#### To do:
Exact reproduction required: the lines below from the line with "According to HSE06 hybrid DFT, Y₆In₃PN₂" to the line with "According to SCAN+rVV10, AlAu", both ends included, and no others.

#### Given records:

First-principles data

According to HSE06 hybrid DFT, NiAl2 (space group Pnnm) (on the lattice of NiSi2) has an average DOS within approximately ±0.4 eV of the Fermi level of 0.371 states/eV per atom and a maximum phonon frequency at Γ (simulation cell) of 471.6 cm-1.
At the DFT (PBEsol) level, MgScB₄ (space group #47) (superlattice with 1/1 periodicity) shows an average DOS within approximately ±0.4 eV of the Fermi level of 0.203 states/eV per atom, an isotropic shear modulus μ (Hill approximation) of 166.8 GPa, an E_Hill of 380.5 GPa, a Drude ħω_p (rms average over x, y and z) of 4.797 eV, a directionally averaged resistivity–mean free path product of 14.36 10⁻¹⁶ Ω m² and a Poisson's ratio (Hill) of 0.140.
At the DFT (PBEsol) level, BaMo₂O₄ (space group #63) shows an average DOS within approximately ±0.4 eV of the Fermi level of 0.314 states/eV per atom, an isotropic shear modulus μ (Hill approximation) of 104.5 GPa, an E_Hill of 267.6 GPa, a maximum phonon frequency at Γ (simulation cell) of 590.3 cm-1, a Poisson's ratio (Hill) of 0.281 and a longitudinal sound speed in the polycrystalline material of 6.691 km/s.
According to r2SCAN+D3(BJ)-ATM, Ba₄Pt₂ZnCuSb₄ (space group #44) (uniaxial [001] strain of -3%, laterally clamped) has an average DOS within approximately ±0.4 eV of the Fermi level of 0.231 states/eV per atom, a total energy per atom referenced to zero strain of 10.42 meV per atom and a uniaxial stress (tension positive) of -3.887 GPa.
At the r2SCAN+D3(BJ) level, MgY₂ScN (space group #123) shows an average DOS within approximately ±0.4 eV of the Fermi level of 0.605 states/eV per atom.
At the DFT (PBEsol) level, Fe₈Co₂AlSn (space group #139) shows an average DOS within approximately ±0.4 eV of the Fermi level of 1.030 states/eV per atom, an electron spin polarization in an energy window around E_F of 3.04 %, an isotropic shear modulus μ (Hill approximation) of 93.31 GPa, an E_Hill of 237.0 GPa, an elastic constant C11 of 312.9 GPa and an elastic constant C12 of 55.30 GPa.
At the r2SCAN meta-GGA level, Ge4Sn (space group C2/m) shows an average DOS within approximately ±0.4 eV of the Fermi level of 0.034 states/eV per atom.
At the r2SCAN meta-GGA level, MnPdPt₂O₆ (space group #65) (remark: not the ground state) shows an average DOS within approximately ±0.4 eV of the Fermi level of 0.107 states/eV per atom, an electron spin polarization in an energy window around E_F of 13.15 %, a maximum phonon frequency at Γ (simulation cell) of 706.4 cm-1, a maximum local spin moment of 4.388 μ_B and a ΔE_mix vs. Cmmm MnPt₃O₆ and Cmmm MnPd₃O₆ of -32.18 meV per atom.
At the DFT-LDA level, InBi (space group #216) shows an average DOS within approximately ±0.4 eV of the Fermi level of 0.153 states/eV per atom.
According to HSE06 hybrid DFT, Y₆In₃PN₂ (space group #12) (at the lattice parameters of Sc₆In₃PN₂) has an average DOS within approximately ±0.4 eV of the Fermi level of 0.325 states/eV per atom.
At the r2SCAN meta-GGA level, Rh₃ZnGa₂ (space group #123) shows an average DOS within approximately ±0.4 eV of the Fermi level of 0.223 states/eV per atom.
According to DFT (PBEsol), W₂V₄C₅Si (space group #156) has an average DOS within approximately ±0.4 eV of the Fermi level of 0.639 states/eV per atom, an isotropic shear modulus μ (Hill approximation) of 161.0 GPa, an E_Hill of 408.8 GPa, an elastic constant C11 of 498.2 GPa, an elastic constant C12 of 195.8 GPa and an elastic constant C13 of 156.9 GPa.
At the MN15-L level, SrTaP₂O₈ (space group #12) shows an average DOS within approximately ±0.4 eV of the Fermi level of 0.281 states/eV per atom.
According to DFT-LDA, CsAg2Bi (space group Pmmn) (on the lattice of CsNa2Bi) has an average DOS within approximately ±0.4 eV of the Fermi level of 0.186 states/eV per atom.
At the LDA+U+SOC level, LaOs₂Si₂ (space group #139) shows an average DOS within approximately ±0.4 eV of the Fermi level of 0.544 states/eV per atom.
According to HSE06+D3(BJ), SbN₂Se₂ (space group #12) has an average DOS within approximately ±0.4 eV of the Fermi level of 0.265 states/eV per atom.
At the TM level, Ti₅Ga (space group #65) shows an average DOS within approximately ±0.4 eV of the Fermi level of 1.245 states/eV per atom.
According to SCAN+rVV10, AlAu (space group #164) (superlattice with 4/4 periodicity) (remark: doubtful) has an average DOS within approximately ±0.4 eV of the Fermi level of 0.300 states/eV per atom.
According to DFT (PBEsol), Ba₂Ni₂Pt (space group #164) has an average DOS within approximately ±0.4 eV of the Fermi level of 0.881 states/eV per atom, an isotropic shear modulus μ (Hill approximation) of 11.24 GPa, an E_Hill of 30.35 GPa, an elastic constant C11 of 112.0 GPa, an elastic constant C12 of 51.38 GPa and an elastic constant C13 of 5.93 GPa.
At the r2SCAN+SOC level, CdPbSnSe₂Te (space group #44) shows an average DOS within approximately ±0.4 eV of the Fermi level of 0.091 states/eV per atom.
According to DFT (PBEsol), Sr₄Sc₄InGa₃ (space group #107) has an average DOS within approximately ±0.4 eV of the Fermi level of 0.707 states/eV per atom, an isotropic shear modulus μ (Hill approximation) of 20.31 GPa, an E_Hill of 51.84 GPa, a maximum phonon frequency at Γ (simulation cell) of 237.6 cm-1, a ΔE_mix vs. P4/nmm SrScIn and P4/nmm SrScGa of 5.099 meV per atom and a Poisson's ratio (Hill) of 0.276.
At the HSE06 hybrid DFT level, TiNb₂ (space group #139) shows an average DOS within approximately ±0.4 eV of the Fermi level of 1.273 states/eV per atom.
According to SG4, Ag4InGa3Sb4 (space group Pm) has an average DOS within approximately ±0.4 eV of the Fermi level of 0.411 states/eV per atom.
At the r2SCAN+rVV10 level, Hf8Co2MgAg (space group I4/mmm) shows an average DOS within approximately ±0.4 eV of the Fermi level of 0.606 states/eV per atom, an electron spin polarization in an energy window around E_F of -5.91 % and a maximum local spin moment of 1.379 μ_B.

#### Output below:
According to HSE06 hybrid DFT, Y₆In₃PN₂ (space group #12) (at the lattice parameters of Sc₆In₃PN₂) has an average DOS within approximately ±0.4 eV of the Fermi level of 0.325 states/eV per atom.
At the r2SCAN meta-GGA level, Rh₃ZnGa₂ (space group #123) shows an average DOS within approximately ±0.4 eV of the Fermi level of 0.223 states/eV per atom.
According to DFT (PBEsol), W₂V₄C₅Si (space group #156) has an average DOS within approximately ±0.4 eV of the Fermi level of 0.639 states/eV per atom, an isotropic shear modulus μ (Hill approximation) of 161.0 GPa, an E_Hill of 408.8 GPa, an elastic constant C11 of 498.2 GPa, an elastic constant C12 of 195.8 GPa and an elastic constant C13 of 156.9 GPa.
At the MN15-L level, SrTaP₂O₈ (space group #12) shows an average DOS within approximately ±0.4 eV of the Fermi level of 0.281 states/eV per atom.
According to DFT-LDA, CsAg2Bi (space group Pmmn) (on the lattice of CsNa2Bi) has an average DOS within approximately ±0.4 eV of the Fermi level of 0.186 states/eV per atom.
At the LDA+U+SOC level, LaOs₂Si₂ (space group #139) shows an average DOS within approximately ±0.4 eV of the Fermi level of 0.544 states/eV per atom.
According to HSE06+D3(BJ), SbN₂Se₂ (space group #12) has an average DOS within approximately ±0.4 eV of the Fermi level of 0.265 states/eV per atom.
At the TM level, Ti₅Ga (space group #65) shows an average DOS within approximately ±0.4 eV of the Fermi level of 1.245 states/eV per atom.
According to SCAN+rVV10, AlAu (space group #164) (superlattice with 4/4 periodicity) (remark: doubtful) has an average DOS within approximately ±0.4 eV of the Fermi level of 0.300 states/eV per atom.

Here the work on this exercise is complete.